What you should do:
Copy out every line of the data exactly.

Data extract:
{"compound": "amorphous Al42B28Si22Zr8 oxide", "method": "ML-r²SCAN+rVV10", "remark": "a learned potential made the glass", "mean bond length [Å]": 1.708}
{"compound": "a-Fe52Si12B36 (at.%)", "method": "ML-r2SCAN", "remark": "a learned potential made the glass", "mean bond length [Å]": 2.349}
| Formula | Space group | System | Theory | Remark | Result |
|---|---|---|---|---|---|
| GaMg2SbN4 | Pmn21 | Fe_Mg defect | ML-HSE06 hybrid DFT | further charges may be stable | (+/0) CTL above the VBM 2.00 eV |
| amorphous Si56B30Ba14 oxynitride with 36% N | - | - | ML-r2SCAN with HSE06's shift | a learned potential made the glass; this method failed a lab check | predicted E_Tauc 5.14 eV |
| Cu2B2SeS3 | C2 | P_Se defect | ML-HSE06 hybrid DFT | further charges may be stable | (0/-) CTL above the VBM 0.60 eV |
| Sc5Si3/AlSb (001) | - | - | ML-r2SCAN meta-GGA | - | γ_int 0.33 J m⁻² |
| intermetallic Ca2MgZn4Al3(101) surface | P-4m2 | - | ML-RPBE | - | E_ads(N) from RPBE -0.75 eV |
| amorphous Sc0.8Zr0.2O1.6/4H-SiC | - | - | ML-r2SCAN with hybrid band edges | a learned potential made the glass; this method failed a lab check | conduction band lineup (Sc0.8Zr0.2O1.6 measured from 4H-SiC) 0.50 eV |
| CaCsTeF | P4/nmm | Te vacancy, in the growth that favours it most | ML-r2SCAN+rVV10 with HSE06 band edges | further charges may be stable | midgap formation energy 0.18 eV |
| Cu3SiO5 | Pmn21 | T = 300 K | ML-r2SCAN+U | - | isotopically pure lattice thermal conductivity 5.0 W m⁻¹ K⁻¹ |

Task response:
{"compound": "amorphous Al42B28Si22Zr8 oxide", "method": "ML-r²SCAN+rVV10", "remark": "a learned potential made the glass", "mean bond length [Å]": 1.708}
{"compound": "a-Fe52Si12B36 (at.%)", "method": "ML-r2SCAN", "remark": "a learned potential made the glass", "mean bond length [Å]": 2.349}
| Formula | Space group | System | Theory | Remark | Result |
|---|---|---|---|---|---|
| GaMg2SbN4 | Pmn21 | Fe_Mg defect | ML-HSE06 hybrid DFT | further charges may be stable | (+/0) CTL above the VBM 2.00 eV |
| amorphous Si56B30Ba14 oxynitride with 36% N | - | - | ML-r2SCAN with HSE06's shift | a learned potential made the glass; this method failed a lab check | predicted E_Tauc 5.14 eV |
| Cu2B2SeS3 | C2 | P_Se defect | ML-HSE06 hybrid DFT | further charges may be stable | (0/-) CTL above the VBM 0.60 eV |
| Sc5Si3/AlSb (001) | - | - | ML-r2SCAN meta-GGA | - | γ_int 0.33 J m⁻² |
| intermetallic Ca2MgZn4Al3(101) surface | P-4m2 | - | ML-RPBE | - | E_ads(N) from RPBE -0.75 eV |
| amorphous Sc0.8Zr0.2O1.6/4H-SiC | - | - | ML-r2SCAN with hybrid band edges | a learned potential made the glass; this method failed a lab check | conduction band lineup (Sc0.8Zr0.2O1.6 measured from 4H-SiC) 0.50 eV |
| CaCsTeF | P4/nmm | Te vacancy, in the growth that favours it most | ML-r2SCAN+rVV10 with HSE06 band edges | further charges may be stable | midgap formation energy 0.18 eV |
| Cu3SiO5 | Pmn21 | T = 300 K | ML-r2SCAN+U | - | isotopically pure lattice thermal conductivity 5.0 W m⁻¹ K⁻¹ |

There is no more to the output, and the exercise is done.